-- Brief --
Every line with the string "free" in it belongs in your answer, so copy them all from the data.
»»
Relaxed point defects in Hf2Al4C5 (R-3m)

Each is one defect in a periodic cell, named by the atoms that it adds and removes. Nearby atoms may have rearranged, and its site needn't be the most stable one. Unless it was free, the lattice is the bulk crystal's, which may come from another functional.

One interstitial Ne atom (Al28C35Hf14Ne), relaxed in r2SCAN with the lattice free:
78
Lattice="-8.3251 -2.8839 0 14.9851 -2.8839 0 24.9752 -4.8065 13.6531" pbc="T T T"
Hf 9.99 -3.857 1.309
Hf -3.342 -3.835 1.31
Hf 0.01 -3.839 1.309
Hf 3.345 -3.84 1.31
Hf 6.65 -3.84 1.309
Hf 13.32 -3.845 1.308
Hf 1.662 -0.977 1.31
C 1.636 -4.791 2.683
C 4.991 -4.767 2.657
C 8.353 -4.789 2.683
C 11.623 -4.829 2.657
C 15.021 -4.823 2.657
C 6.661 -1.956 2.683
C 3.33 -1.923 2.691
Al 13.323 -5.925 3.613
Al 10.003 -5.77 3.612
Al 16.646 -5.756 3.612
Al 6.795 -5.687 3.613
Al 4.987 -2.893 3.612
Al 8.325 -2.884 3.617
Al 11.518 -2.808 3.613
Ne 13.32 -3.845 4.201
C 9.991 -5.774 5.559
C 13.323 -5.81 5.581
C 16.655 -5.765 5.559
C 19.975 -5.765 5.559
C 6.695 -5.744 5.581
C 8.325 -2.884 5.562
C 11.617 -2.866 5.581
Al 16.627 -7.675 5.929
Al 4.991 -4.787 5.933
Al 8.35 -4.794 5.929
Al 11.64 -4.819 5.933
Al 15.004 -4.813 5.933
Al 18.315 -4.806 5.897
Al 21.643 -4.834 5.929
Al 6.671 -5.758 7.742
Al 13.323 -5.782 7.742
Al 26.626 -5.763 7.742
Al 9.992 -5.775 7.762
Al 16.655 -5.763 7.762
Al 19.973 -5.766 7.762
Al 23.31 -5.768 7.771
C 16.641 -7.682 8.088
C 19.977 -7.693 8.072
C 23.322 -7.687 8.088
C 11.658 -4.808 8.072
C 14.985 -4.803 8.072
C 18.315 -4.806 8.082
C 21.642 -4.819 8.088
Al 16.65 -7.687 10.019
Al 19.979 -7.693 10.01
Al 23.313 -7.692 10.019
Al 26.643 -7.69 10.01
Al 14.983 -4.804 10.01
Al 18.315 -4.806 10.02
Al 21.643 -4.808 10.019
C 21.646 -8.65 10.921
C 24.978 -8.651 10.926
C 28.306 -8.653 10.921
C 16.648 -5.766 10.926
C 19.98 -5.77 10.926
C 23.31 -5.768 10.932
C 26.639 -5.768 10.921
Hf 26.642 -9.612 12.299
Hf 29.971 -9.612 12.293
Hf 18.315 -6.731 12.299
Hf 21.644 -6.729 12.293
Hf 24.975 -6.73 12.293
Hf 28.305 -6.729 12.296
Hf 31.634 -6.728 12.299
C 19.977 -7.694 13.623
C 23.308 -7.689 13.632
C 26.645 -7.692 13.623
C 29.969 -7.686 13.623
C 33.3 -7.69 13.626
C 36.633 -7.689 13.632
C 24.975 -4.809 13.632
««
-- Written solution --
Each is one defect in a periodic cell, named by the atoms that it adds and removes. Nearby atoms may have rearranged, and its site needn't be the most stable one. Unless it was free, the lattice is the bulk crystal's, which may come from another functional.
One interstitial Ne atom (Al28C35Hf14Ne), relaxed in r2SCAN with the lattice free:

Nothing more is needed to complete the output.